## Task to carry out
Give back exactly the stretch of data below from the line holding "Within approximate PBE0, the" through the line holding "The predicted acceptor", both ends included, and leave the remaining lines out.

## Record extracts

These calculated values have been blurred a little, so none is exact

According to approximate HSE06 hybrid DFT, the complex formed by a vacancy on the O sublattice and Hf-site Ti in hafnon (hafnium silicate) (remark: some electrons of Ti_Hf–v_O(-3) may be the host's own) has a transition level above valence band (-2/-3) of 7 eV. At the approximate HSE06 hybrid DFT level, the complex formed by Sc-site Si and Sc-site Mg in C-type scandium oxide (remark: the host may rearrange around Mg_Sc(+1)) shows a binding energy (positive if they attract) (Fermi level at the host's own trapped hole's level) of 0.87 eV. According to approximate HSE06 hybrid DFT, Ga on Zn's site next to Li on Zn's site in InGaZnO4 [P2/m] (an ordered alloy) has a binding energy (positive if they attract) (between neutral defects) of 2.52 eV. At the approximate HSE06 hybrid DFT level, diffusion of Y-site La via Y vacancies in rhombohedral yttrium oxyfluoride (-3 charge state) shows a migration barrier (within the (0 0 1) plane) of 3.43 eV. According to approximate HSE06 hybrid DFT, the complex formed by B on a lattice site and As on a lattice site in diamond cubic silicon [Fd-3m, no. 227] has a binding energy (positive if they attract) (As_Si(+1) + B_Si(-1) → As_Si–B_Si(0)) of 0.72 eV. According to approximate HSE06 hybrid DFT, the complex formed by Hf-site Si and Hf-site Sc in o-hafnium oxide [Pca21, no. 29] (remark: the host may rearrange around Sc_Hf–Si_Hf(+1); the host may rearrange around Sc_Hf–Si_Hf(+2)) has a transition level below conduction band (+2/+1) of 5.55 eV. According to approximate HSE06 hybrid DFT, the complex formed by a vacancy on the Ga sublattice and P-site N in zinc-blende gallium phosphide [F-43m, no. 216] (remark: N_P–v_Ga can rearrange into a lower defect; v_Ga can rearrange into a lower defect) has a binding energy (positive if they attract) (N_P(0) + v_Ga(-1) → N_P–v_Ga(-1)) of 0.34 eV. At the approximate HSE06 hybrid DFT level, diffusion of Y-site Fe via Y vacancies in bixbyite yttrium oxide (-3 charge state, unpaired electrons: 5) shows a migration barrier (in all three dimensions) of 2.59 eV. At the approximate HSE06 hybrid DFT level, the complex formed by H in an interstitial position and C-site Cl in 4H-silicon carbide shows a binding energy (positive if they attract) (Fermi level at mid-gap) of 1.99 eV. At the approximate HSE06 hybrid DFT level, the complex formed by Al-site Zn and Al-site Si in alpha-alumina [R-3c, no. 167] shows a binding energy (positive if they attract) (Si_Al(+1) + Zn_Al(+1) → Si_Al–Zn_Al(+2)) of -0.1 eV. At the approximate r2SCAN meta-GGA level, migration of the vanadium interstitial in rutile germanium dioxide (+2 charge state, unpaired electrons: 3) shows a migration barrier (along [0 0 1]) of 1.5 eV. At the approximate HSE06 hybrid DFT level, the complex formed by N-site F and N-site F in wurtzite gallium nitride shows a binding energy (positive if they attract) (between neutral defects) of 1.25 eV. At the approximate HSE06 hybrid DFT level, P on Si's site next to a vacancy of Zr in ZrSiO4 [I41/amd] (remark: the host may rearrange around P_Si–v_Zr(+1); P_Si–v_Zr can rearrange into a lower defect; the host may rearrange around v_Zr(0)) shows a binding energy (positive if they attract) (P_Si(+1) + v_Zr(0) → P_Si–v_Zr(+1)) of 0.83 eV. At the approximate HSE06 hybrid DFT level, the complex formed by H in an interstitial position and In-site Zn in cubic indium oxide shows a binding energy (positive if they attract) (Zn_In(-1) + H_i(+1) → Zn_In–H_i(0)) of 0.96 eV. At the approximate HSE06 hybrid DFT level, the complex formed by H in an interstitial position and Ge-site B in zinc-blende SiGe (compositionally ordered alloy) shows a binding energy (positive if they attract) (between neutral defects) of 1.81 eV. At the approximate HSE06 hybrid DFT level, Hf on La's site next to Sr on La's site in hexagonal La2O3 [P-3m1] shows a transition level above valence band (0/-1) of 5.1 eV. At the approximate HSE06 hybrid DFT level, the complex formed by a vacancy on the In sublattice and P-site Se in zinc-blende indium phosphide [F-43m, no. 216] (remark: Se_P–v_In can rearrange into a lower defect) shows a transition level above valence band (0/-1) of 0.28 eV. At the approximate r2SCAN meta-GGA level, Na migration by the interstitial mechanism in WSe2 [P63/mmc] (bulk 2H, charge +1) (remark: r2SCAN's barrier changed by -0.11 eV from the smaller supercell to the larger, so it may not be converged in the cell's size) shows a migration barrier (within the (0 0 1) plane) of 0.92 eV. At the approximate HSE06 hybrid DFT level, Si on Ga's site next to a vacancy of Ga in zinc-blende GaAs [F-43m] (remark: v_Ga can rearrange into a lower defect) shows a binding energy (positive if they attract) (Si_Ga(+1) + v_Ga(-1) → Si_Ga–v_Ga(0)) of 0.49 eV. At the approximate HSE06 hybrid DFT level, Be on C's site next to S on C's site in C [Fd-3m] (remark: at or just beyond a band edge in HSE06) shows a transition level above valence band (+1/0) of -0.18 eV. According to approximate HSE06 hybrid DFT, the complex formed by Hf-site Mg and Zr-site La in HZO [Pc, no. 7] (compositionally ordered alloy) (remark: the host may rearrange around La_Zr–Mg_Hf(+2); the host may rearrange around La_Zr–Mg_Hf(+1)) has a transition level above valence band (+2/+1) of 0.16 eV. According to approximate HSE06 hybrid DFT, the complex formed by Zr-site Sr and Zr-site Ca in baddeleyite (zirconia) (remark: the host may rearrange around Ca_Zr–Sr_Zr(0); the host may rearrange around Ca_Zr–Sr_Zr(-2)) has a transition level above valence band (0/-2) of 0.56 eV. At the approximate HSE06 hybrid DFT level, O-site N in rock-salt magnesium oxide shows a transition level above valence band (0/-1) of 2.85 eV. According to approximate HSE06 hybrid DFT, the complex formed by a vacancy on the Si sublattice and Si-site P in β-silicon nitride (remark: the host may rearrange around P_Si–v_Si(0); the host may rearrange around P_Si–v_Si(-1); P_Si–v_Si can rearrange into a lower defect) has a transition level above valence band (0/-1) of 1.55 eV. According to approximate HSE06 hybrid DFT, the complex formed by W-site Nb and S-site N in 2H-tungsten disulfide [P63/mmc, no. 194] has a transition level below conduction band (0/-1) of 0.92 eV. At the approximate r2SCAN meta-GGA level, migration of the He interstitial in bulk 2H-molybdenum disulfide (neutral) shows a migration barrier (within the (0 0 1) plane) of 0.7 eV. At the approximate r2SCAN meta-GGA level, migration of the Ag interstitial in zinc-blende aluminum arsenide (+1 charge state) shows a migration barrier (in all three dimensions) of 0.33 eV. According to approximate r2SCAN meta-GGA, Mn migration by the interstitial mechanism in Cu2O [Pn-3m] (cuprite, charge +1, unpaired electrons: 4) (remark: In r2SCAN a form with the displaced host atom further from the guest, or the host further rearranged, lies up to 0.3 eV below the lowest compact form) has a migration barrier (in all three dimensions) of 0.23 eV. According to approximate HSE06 hybrid DFT, the complex formed by Si-site Ge and Si-site Ge in alpha-quartz silica has a binding energy (positive if they attract) (Fermi level at the valence band's top) of 0.08 eV. At the approximate r2SCAN meta-GGA level, diffusion of W-site Re via W vacancies in bcc tungsten (remark: The final single points moved r2SCAN's barrier by +0.27 eV, so it depends on the k-points, or on which electronic state a run finds) shows a migration barrier (in all three dimensions) of 2.57 eV. According to approximate HSE06 hybrid DFT, the complex formed by O-site S and O-site N in zincite (zinc oxide) (remark: N_O–S_O can rearrange into a lower defect; the host may rearrange around N_O(+3)) has a binding energy (positive if they attract) (N_O(+3) + S_O(0) → N_O–S_O(+3)) of 1.03 eV. At the approximate HSE06 hybrid DFT level, the complex formed by O-site N and O-site N in rhombohedral lanthanum aluminate [R-3c, no. 167] (remark: the host may rearrange around N_O(+2)) shows a binding energy (positive if they attract) (N_O(+2) + N_O(+2) → N_O–N_O(+4)) of 3.59 eV.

Approximate values: calculated results with some random noise added.

Evaluating the transition level ε(1-/1+) measured from the VBM for the H-O pair (H_i–O_i) in alpha-Al2O3 (R-3c) with approximate r²SCAN gives 2.7 eV.
Within approximate PBE0, the transition level ε(2+/3+) measured from the VBM for the F-vacancy pair (F_O–V_O) in monoclinic ZrO2 comes to about 3.73 eV.
With the approximate PBE0 functional, the acceptor ionization energy (1-/0) for the Hf-H pair (Hf_Al–H_i) in α-Al2O3 (R-3c) works out to about 7.69 eV.
At the approximate PBE0 level, the transition level ε(2-/0) measured from the VBM for the Si-H pair (Si_La–H_i) in hexagonal La2O3 (P-3m1) is 5.19 eV.
The predicted acceptor ionization energy (1-/0) for the Al-Sr pair (Al_Zr–Sr_Zr) in m-ZrO2 (remark: the host may rearrange around Al_Zr–Sr_Zr(0); the host may rearrange around Al_Zr–Sr_Zr(-1)), using approximate HSE, is 0.56 eV.
For the Al-N pair (Al_Ti–N_O) in anatase TiO2 (remark: Al_Ti–N_O(+6) may not be converged), the transition level ε(4+/6+) measured from the VBM expected from approximate r²SCAN is 1.18 eV.
Next is Y on Hf's site next to Y on Hf's site in HfZrO4 (Pc, an ordered alloy) (remark: the host may rearrange around Y_Hf–Y_Hf(+1)), where approximate r²SCAN puts the transition level ε(0/1+) measured from the VBM at -0.55 eV.
Evaluating the transition level ε(5-/4-) measured from the VBM for the Ta-vacancy pair (Ta_Hf–V_Hf) in HfZrO4 (Pc, an ordered alloy) (remark: Ta_Hf–v_Hf(-4) may not be converged; Ta_Hf–v_Hf(-5) may not be converged) with approximate PBE0 gives 5.91 eV.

## Answer to this exercise
Within approximate PBE0, the transition level ε(2+/3+) measured from the VBM for the F-vacancy pair (F_O–V_O) in monoclinic ZrO2 comes to about 3.73 eV.
With the approximate PBE0 functional, the acceptor ionization energy (1-/0) for the Hf-H pair (Hf_Al–H_i) in α-Al2O3 (R-3c) works out to about 7.69 eV.
At the approximate PBE0 level, the transition level ε(2-/0) measured from the VBM for the Si-H pair (Si_La–H_i) in hexagonal La2O3 (P-3m1) is 5.19 eV.
The predicted acceptor ionization energy (1-/0) for the Al-Sr pair (Al_Zr–Sr_Zr) in m-ZrO2 (remark: the host may rearrange around Al_Zr–Sr_Zr(0); the host may rearrange around Al_Zr–Sr_Zr(-1)), using approximate HSE, is 0.56 eV.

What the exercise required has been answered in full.